Down to the last character, repeat the data that follows.

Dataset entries
BEGIN

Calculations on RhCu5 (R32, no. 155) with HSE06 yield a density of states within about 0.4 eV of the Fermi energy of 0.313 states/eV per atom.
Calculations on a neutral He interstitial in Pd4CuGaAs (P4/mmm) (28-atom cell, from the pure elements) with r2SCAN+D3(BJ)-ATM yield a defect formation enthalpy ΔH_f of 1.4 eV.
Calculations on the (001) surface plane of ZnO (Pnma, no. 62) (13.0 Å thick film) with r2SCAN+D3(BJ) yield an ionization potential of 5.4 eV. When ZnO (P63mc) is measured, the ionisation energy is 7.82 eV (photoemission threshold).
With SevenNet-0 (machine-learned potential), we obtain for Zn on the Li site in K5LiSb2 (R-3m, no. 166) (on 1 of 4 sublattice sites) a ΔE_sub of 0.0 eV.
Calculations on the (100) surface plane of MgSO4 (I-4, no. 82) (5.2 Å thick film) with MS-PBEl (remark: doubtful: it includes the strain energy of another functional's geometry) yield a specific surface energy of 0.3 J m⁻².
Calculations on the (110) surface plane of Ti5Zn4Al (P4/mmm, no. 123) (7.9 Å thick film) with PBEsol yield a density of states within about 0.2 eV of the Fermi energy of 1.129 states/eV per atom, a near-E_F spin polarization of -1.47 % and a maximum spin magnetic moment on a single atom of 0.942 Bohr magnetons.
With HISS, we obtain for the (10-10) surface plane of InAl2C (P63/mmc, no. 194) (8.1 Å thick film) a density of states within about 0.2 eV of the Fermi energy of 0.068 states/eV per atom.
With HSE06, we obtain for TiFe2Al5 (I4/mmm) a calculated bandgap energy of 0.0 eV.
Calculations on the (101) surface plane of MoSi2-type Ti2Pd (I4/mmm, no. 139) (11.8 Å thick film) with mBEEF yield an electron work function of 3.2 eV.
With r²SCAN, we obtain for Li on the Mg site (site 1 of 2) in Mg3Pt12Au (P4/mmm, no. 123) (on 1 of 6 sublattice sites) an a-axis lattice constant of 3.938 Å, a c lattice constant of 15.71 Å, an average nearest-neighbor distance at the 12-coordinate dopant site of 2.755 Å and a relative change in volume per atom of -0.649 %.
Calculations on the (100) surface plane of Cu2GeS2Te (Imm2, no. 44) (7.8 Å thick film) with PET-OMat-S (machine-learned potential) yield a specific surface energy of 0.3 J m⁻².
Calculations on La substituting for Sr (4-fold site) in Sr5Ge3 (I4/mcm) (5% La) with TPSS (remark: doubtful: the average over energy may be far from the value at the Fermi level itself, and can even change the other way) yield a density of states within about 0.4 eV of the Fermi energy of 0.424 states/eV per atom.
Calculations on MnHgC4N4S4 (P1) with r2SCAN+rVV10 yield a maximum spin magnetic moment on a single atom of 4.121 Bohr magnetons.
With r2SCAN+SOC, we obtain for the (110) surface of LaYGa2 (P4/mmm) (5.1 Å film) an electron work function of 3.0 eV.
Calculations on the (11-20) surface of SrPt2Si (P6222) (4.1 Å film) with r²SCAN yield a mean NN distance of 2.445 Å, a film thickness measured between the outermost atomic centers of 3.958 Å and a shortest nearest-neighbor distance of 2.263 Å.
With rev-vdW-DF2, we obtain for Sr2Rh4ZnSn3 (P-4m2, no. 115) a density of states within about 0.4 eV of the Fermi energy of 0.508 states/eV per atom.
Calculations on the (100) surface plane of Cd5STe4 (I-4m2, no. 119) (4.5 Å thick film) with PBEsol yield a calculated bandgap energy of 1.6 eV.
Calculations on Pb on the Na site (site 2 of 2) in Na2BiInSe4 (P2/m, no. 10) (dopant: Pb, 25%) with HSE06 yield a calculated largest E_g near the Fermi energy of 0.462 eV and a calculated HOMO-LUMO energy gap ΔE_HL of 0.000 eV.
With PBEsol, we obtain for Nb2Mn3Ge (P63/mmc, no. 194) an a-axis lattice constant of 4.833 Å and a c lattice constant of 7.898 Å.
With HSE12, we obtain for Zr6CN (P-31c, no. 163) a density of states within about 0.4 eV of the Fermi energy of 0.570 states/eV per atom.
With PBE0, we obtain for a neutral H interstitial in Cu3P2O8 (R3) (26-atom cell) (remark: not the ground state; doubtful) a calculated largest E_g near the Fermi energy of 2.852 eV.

END

### Response:
Calculations on RhCu5 (R32, no. 155) with HSE06 yield a density of states within about 0.4 eV of the Fermi energy of 0.313 states/eV per atom.
Calculations on a neutral He interstitial in Pd4CuGaAs (P4/mmm) (28-atom cell, from the pure elements) with r2SCAN+D3(BJ)-ATM yield a defect formation enthalpy ΔH_f of 1.4 eV.
Calculations on the (001) surface plane of ZnO (Pnma, no. 62) (13.0 Å thick film) with r2SCAN+D3(BJ) yield an ionization potential of 5.4 eV. When ZnO (P63mc) is measured, the ionisation energy is 7.82 eV (photoemission threshold).
With SevenNet-0 (machine-learned potential), we obtain for Zn on the Li site in K5LiSb2 (R-3m, no. 166) (on 1 of 4 sublattice sites) a ΔE_sub of 0.0 eV.
Calculations on the (100) surface plane of MgSO4 (I-4, no. 82) (5.2 Å thick film) with MS-PBEl (remark: doubtful: it includes the strain energy of another functional's geometry) yield a specific surface energy of 0.3 J m⁻².
Calculations on the (110) surface plane of Ti5Zn4Al (P4/mmm, no. 123) (7.9 Å thick film) with PBEsol yield a density of states within about 0.2 eV of the Fermi energy of 1.129 states/eV per atom, a near-E_F spin polarization of -1.47 % and a maximum spin magnetic moment on a single atom of 0.942 Bohr magnetons.
With HISS, we obtain for the (10-10) surface plane of InAl2C (P63/mmc, no. 194) (8.1 Å thick film) a density of states within about 0.2 eV of the Fermi energy of 0.068 states/eV per atom.
With HSE06, we obtain for TiFe2Al5 (I4/mmm) a calculated bandgap energy of 0.0 eV.
Calculations on the (101) surface plane of MoSi2-type Ti2Pd (I4/mmm, no. 139) (11.8 Å thick film) with mBEEF yield an electron work function of 3.2 eV.
With r²SCAN, we obtain for Li on the Mg site (site 1 of 2) in Mg3Pt12Au (P4/mmm, no. 123) (on 1 of 6 sublattice sites) an a-axis lattice constant of 3.938 Å, a c lattice constant of 15.71 Å, an average nearest-neighbor distance at the 12-coordinate dopant site of 2.755 Å and a relative change in volume per atom of -0.649 %.
Calculations on the (100) surface plane of Cu2GeS2Te (Imm2, no. 44) (7.8 Å thick film) with PET-OMat-S (machine-learned potential) yield a specific surface energy of 0.3 J m⁻².
Calculations on La substituting for Sr (4-fold site) in Sr5Ge3 (I4/mcm) (5% La) with TPSS (remark: doubtful: the average over energy may be far from the value at the Fermi level itself, and can even change the other way) yield a density of states within about 0.4 eV of the Fermi energy of 0.424 states/eV per atom.
Calculations on MnHgC4N4S4 (P1) with r2SCAN+rVV10 yield a maximum spin magnetic moment on a single atom of 4.121 Bohr magnetons.
With r2SCAN+SOC, we obtain for the (110) surface of LaYGa2 (P4/mmm) (5.1 Å film) an electron work function of 3.0 eV.
Calculations on the (11-20) surface of SrPt2Si (P6222) (4.1 Å film) with r²SCAN yield a mean NN distance of 2.445 Å, a film thickness measured between the outermost atomic centers of 3.958 Å and a shortest nearest-neighbor distance of 2.263 Å.
With rev-vdW-DF2, we obtain for Sr2Rh4ZnSn3 (P-4m2, no. 115) a density of states within about 0.4 eV of the Fermi energy of 0.508 states/eV per atom.
Calculations on the (100) surface plane of Cd5STe4 (I-4m2, no. 119) (4.5 Å thick film) with PBEsol yield a calculated bandgap energy of 1.6 eV.
Calculations on Pb on the Na site (site 2 of 2) in Na2BiInSe4 (P2/m, no. 10) (dopant: Pb, 25%) with HSE06 yield a calculated largest E_g near the Fermi energy of 0.462 eV and a calculated HOMO-LUMO energy gap ΔE_HL of 0.000 eV.
With PBEsol, we obtain for Nb2Mn3Ge (P63/mmc, no. 194) an a-axis lattice constant of 4.833 Å and a c lattice constant of 7.898 Å.
With HSE12, we obtain for Zr6CN (P-31c, no. 163) a density of states within about 0.4 eV of the Fermi energy of 0.570 states/eV per atom.
With PBE0, we obtain for a neutral H interstitial in Cu3P2O8 (R3) (26-atom cell) (remark: not the ground state; doubtful) a calculated largest E_g near the Fermi energy of 2.852 eV.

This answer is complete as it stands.